## [What to do]
I need the lines below from the one with "Q: What does RPBE give for Co" down to the one with "is 0.51 eV." reproduced exactly, both ends included, and nothing else.

··· Provided material

Q: What does PBEsol give for Ag solute at the CSL-matched Cu(111)‖Ti(0001) interface (interfacial solute density of one atom per 0.66 nm², 4:3 surface cells in coincidence at 30°, titanium layer strained by -0.6% and -0.6%) (remark: the same calculation in r2SCAN missed its lab check; an idealized interface, with no sites tried inside the Ti; the conductor would break within itself first)?
A: The Rice-Wang strengthening energy per solute atom (positive = strengthening, negative = embrittling), solute remaining on the Cu surface is -0.43 eV.

Task: estimate the PBEsol result for Sc-site Cu at the commensurate Al3Sc(111)/TiN(111) heterointerface, Ti-terminated on the TiN side (area per solute 0.87 nm², supercell with 1:4 surface cells, rotation angle 0°, in-plane strains in TiN of -3.4% and -3.4%) (remark: the same calculation in r2SCAN missed its lab check; an idealized interface, with no sites tried inside the TiN; the conductor would break within itself first).
Answer: solute-induced change in the work of separation per solute atom in the Rice-Wang model, solute on the Al3Sc side after fracture (negative = embrittling) 0.67 eV

Q: What does r2SCAN give for S solute at the (11-23)[1-100] symmetrical tilt grain boundary in hcp Ru (0.83 nm² per solute atom) (remark: only its sign was checked against measurements; the host has moments that may be an artifact)?
A: The effect of solute on work of separation, per solute atom, Rice-Wang (positive = cohesion-enhancing, negative = embrittling), without solute rearrangement to other surface sites is -2.55 eV and the change in work of separation per unit area (solute left in its as-cleaved position) is -0.49 J m-2.

Q: What does r2SCAN give for P substituting for Si at the (103)[010] symmetric tilt grain boundary in C11b WSi2 (one solute atom per 1.00 nm²) (remark: not checked against measurements)?
A: The effect of solute on work of separation, per solute atom, Rice-Wang (positive = cohesion-enhancing, negative = embrittling), without solute rearrangement to other surface sites is -0.75 eV, the change in work of separation per unit area (solute left in its as-cleaved position) is -0.12 J m-2 and the free surface segregation energy E_seg (bulk WSi2 substitutional reference, solute not moved from its as-cleaved site, exothermic negative) is -0.94 eV.

Task: estimate the RPBE result for P substituting for Al at the Σ3 (112)[1-10] symmetric tilt grain boundary in IrAl with the CsCl structure (0.88 nm² per solute atom) (remark: not checked against measurements).
Answer: change in Griffith work of interfacial separation per solute atom (Rice-Wang, negative if embrittling), solute at the energetically preferred site on either fracture surface -2.10 eV

Task: estimate the r2SCAN result for Ti substituting for Al at the Σ3 (112)[1-10] symmetric tilt grain boundary in NiAl with the CsCl structure (0.80 nm² per solute atom) (remark: not checked against measurements).
Answer: change in Griffith work of interfacial separation per solute atom (Rice-Wang, negative if embrittling), solute at the energetically preferred site on either fracture surface -0.09 eV, Δ(2γ_int), solute at its most stable site on either fracture surface -0.02 J m-2 and free-surface segregation energy ΔE_seg^FS in NiAl, relative to the solute on a substitutional bulk site, for the most stable site on either fracture surface (negative = segregation favored) -0.15 eV

Task: estimate the r2SCAN result for P substituting for Si at the Σ3 (112)[1-10] symmetric tilt grain boundary in fluorite CoSi2 (one solute atom per 1.04 nm²) (remark: not checked against measurements; the fracture surfaces are metastable).
Answer: change in Griffith work of interfacial separation per solute atom (Rice-Wang, negative if embrittling), solute at the energetically preferred site on either fracture surface -0.73 eV, Δ(2γ_int), solute at its most stable site on either fracture surface -0.11 J m-2 and free-surface segregation energy ΔE_seg^FS in CoSi2, relative to the solute on a substitutional bulk site, for the most stable site on either fracture surface (negative = segregation favored) -0.76 eV

Task: estimate the r2SCAN result for fcc Ir Σ5 (001) twist grain boundary containing Ti (0.74 nm² per solute atom) (remark: only its sign was checked against measurements).
Answer: change in Griffith work of interfacial separation per solute atom (Rice-Wang, negative if embrittling), solute at the energetically preferred site on either fracture surface -0.14 eV and Δ(2γ_int), solute at its most stable site on either fracture surface -0.03 J m-2

Task: estimate the PBEsol result for S substituting for Al at the coincidence interface of NiAl(110) with bcc Ta(110) (interfacial solute density of one atom per 0.70 nm², 2:3 surface cells in coincidence at 0°, tantalum layer strained by 0.1% and 0.1%) (remark: the same calculation in r2SCAN missed its lab check; an idealized interface, with no sites tried inside the Ta; the conductor would break within itself first).
Answer: solute-induced change in the work of separation per solute atom in the Rice-Wang model, solute on the NiAl side after fracture (negative = embrittling) -0.11 eV

Q: What does RPBE give for P replacing Al at the coincidence heterointerface of Al3Sc(111) and the Ta-terminated (0001) face of WC-prototype TaN (area per solute 0.87 nm², supercell with 1:4 surface cells, rotation angle 0°, in-plane strains in TaN of -1.6% and -1.6%) (remark: the same calculation in r2SCAN missed its lab check; an idealized interface, with no sites tried inside the TaN; the conductor would break within itself first)?
A: The solute-induced change in the work of separation per solute atom in the Rice-Wang model, solute on the TaN side after fracture (negative = embrittling) is -1.33 eV.

Q: What does PBEsol give for Mo segregated at the Σ5 (210)[001] symmetric tilt grain boundary in fcc Cu (0.86 nm² per solute atom) (remark: only its sign in r2SCAN was checked against measurements)?
A: The change in Griffith work of interfacial separation per solute atom (Rice-Wang, negative if embrittling), solute at the energetically preferred site on either fracture surface is -0.06 eV.

Task: estimate the PBEsol result for H solute at the CSL-matched Ir(111)‖Ti(0001) interface (interfacial solute density of one atom per 1.02 nm², 16:13 surface cells in coincidence at 13.9°, titanium layer strained by 2.7% and 2.7%) (remark: the same calculation in r2SCAN missed its lab check; an idealized interface, with no sites tried inside the Ti; the interface's composition is only metastable; a lower structure may exist; the conductor would break within itself first).
Answer: Rice-Wang strengthening energy per solute atom (positive = strengthening, negative = embrittling), solute remaining on the Ti surface -0.29 eV

Q: What does RPBE give for Co at the Σ3 (111)[1-10] symmetric tilt grain boundary in bcc Nb (one solute atom per 0.76 nm²) (remark: only its sign in r2SCAN was checked against measurements; a lower structure of the clean boundary exists)?
A: The change in Griffith work of interfacial separation per solute atom (Rice-Wang, negative if embrittling), solute at the energetically preferred site on either fracture surface is 0.51 eV.

Q: What does PBEsol give for Al substituting for Si at the coincidence interface of tetragonal WSi2(110) with Ti-terminated TiN(111) (one solute atom per 0.71 nm², matched at 4:9 surface cells, rotated by 0.2°, TiN strained by 1.2% and 0.4%) (remark: the same calculation in r2SCAN missed its lab check; an idealized interface, with no sites tried inside the TiN; the conductor would break within itself first)?
A: The solute-induced change in the work of separation per solute atom in the Rice-Wang model, solute on the WSi2 side after fracture (negative = embrittling) is -0.24 eV.

Task: estimate the RPBE result for interstitial N at the coincidence interface of Si-terminated CoSi2(111) with β-Si3N4(0001) (area per solute 0.49 nm², supercell with 4:1 surface cells, rotation angle 0°, in-plane strains in Si3N4 of -1.2% and -1.2%) (remark: the same calculation in r2SCAN missed its lab check; an idealized interface, with no sites tried inside the Si3N4; the fracture surfaces are metastable).
Answer: solute-induced change in the work of separation per solute atom in the Rice-Wang model, solute on the CoSi2 side after fracture (negative = embrittling) 0.74 eV

Task: estimate the r2SCAN result for Mg segregated at the Σ5 (210)[001] symmetric tilt grain boundary in fcc Rh (0.81 nm² per solute atom) (remark: only its sign was checked against measurements; the host has moments that may be an artifact).
Answer: change in Griffith work of interfacial separation per solute atom (Rice-Wang, negative if embrittling), solute at the energetically preferred site on either fracture surface -0.75 eV and Δ(2γ_int), solute at its most stable site on either fracture surface -0.15 J m-2

Q: What does rev-vdW-DF2 give for interstitial F at the coincidence interface of Si-terminated CoSi2(111) with two sheets of graphene (1.10 nm² per solute atom, 3:7 coincidence of surface unit cells, 10.9° in-plane rotation, strain in graphene of 0.1% and 0.1%) (remark: the same calculation in r2SCAN missed its lab check; an idealized interface, with no sites tried inside the graphene)?
A: The change in work of separation per solute atom (Rice-Wang model, solute left on the graphene surface, negative for embrittlement) is 2.51 eV.

Q: What does PBEsol give for Ru at the Σ19 (116)[1-10] symmetric tilt grain boundary in bcc Mo (one solute atom per 0.61 nm²) (remark: only its sign in r2SCAN was checked against measurements)?
A: The change in Griffith work of interfacial separation per solute atom (Rice-Wang, negative if embrittling), solute at the energetically preferred site on either fracture surface is 0.04 eV.

Task: estimate the r2SCAN result for the Ru(0001)/β-Si3N4(0001) CSL heterointerface containing O (area per solute 1.58 nm², supercell with 25:3 surface cells, rotation angle 30°, in-plane strains in Si3N4 of 2.6% and 2.6%) (remark: this method missed its lab check; an idealized interface, with no sites tried inside the Si3N4).
Answer: Rice-Wang strengthening energy per solute atom (positive = strengthening, negative = embrittling), solute remaining on the Ru surface -0.86 eV and work of separation with solute minus that without, per area (solute on the Ru side of the fracture) -0.09 J m-2

Q: What does PBEsol give for Cl substituting for W at the coincidence interface of tetragonal WSi2(110) with Si-terminated 3C-SiC(111) (area per solute 0.71 nm², supercell with 4:9 surface cells, rotation angle 0.2°, in-plane strains in SiC of -1.7% and -2.5%) (remark: the same calculation in r2SCAN missed its lab check; an idealized interface, with no sites tried inside the SiC; includes a transfer of charge that parted faces wouldn't have)?
A: The solute-induced change in the work of separation per solute atom in the Rice-Wang model, solute on the SiC side after fracture (negative = embrittling) is -4.31 eV.

Task: estimate the PBEsol result for interstitial O at the coincidence interface of Pnma NiSi(010) with Ta-terminated WC-type TaN(0001) (area per solute 1.42 nm², supercell with 5:19 surface cells, rotation angle 7.4°, in-plane strains in TaN of 3.5% and -3%) (remark: the same calculation in r2SCAN missed its lab check; an idealized interface, with no sites tried inside the TaN; the conductor would break within itself first).
Answer: solute-induced change in the work of separation per solute atom in the Rice-Wang model, solute on the TaN side after fracture (negative = embrittling) -2.43 eV

Q: What does RPBE give for fcc Al Σ3(112)[1-10] symmetrical tilt grain boundary with F solute (0.78 nm² per solute atom) (remark: only its sign in r2SCAN was checked against measurements)?
A: The effect of solute on work of separation, per solute atom, Rice-Wang (positive = cohesion-enhancing, negative = embrittling), without solute rearrangement to other surface sites is -0.86 eV.

Q: What does PBEsol give for interfacial Re in the Mo(110)/Ta-TaN(0001) coincidence interface (Ta-terminated TaN, WC structure type) (area per solute 1.05 nm², supercell with 15:14 surface cells, rotation angle 0.4°, in-plane strains in TaN of 1.4% and -0.7%) (remark: the same calculation in r2SCAN missed its lab check; an idealized interface, with no sites tried inside the TaN)?
A: The Rice-Wang strengthening energy per solute atom (positive = strengthening, negative = embrittling), solute remaining on the Mo surface is 0.27 eV.

Task: estimate the PBEsol result for interstitial B at the (103)[010] symmetric tilt grain boundary in C11b MoSi2 (one solute atom per 0.99 nm²) (remark: not checked against measurements).
Answer: change in Griffith work of interfacial separation per solute atom (Rice-Wang, negative if embrittling), solute at the energetically preferred site on either fracture surface -1.50 eV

······

## [Completed task]
Q: What does RPBE give for Co at the Σ3 (111)[1-10] symmetric tilt grain boundary in bcc Nb (one solute atom per 0.76 nm²) (remark: only its sign in r2SCAN was checked against measurements; a lower structure of the clean boundary exists)?
A: The change in Griffith work of interfacial separation per solute atom (Rice-Wang, negative if embrittling), solute at the energetically preferred site on either fracture surface is 0.51 eV.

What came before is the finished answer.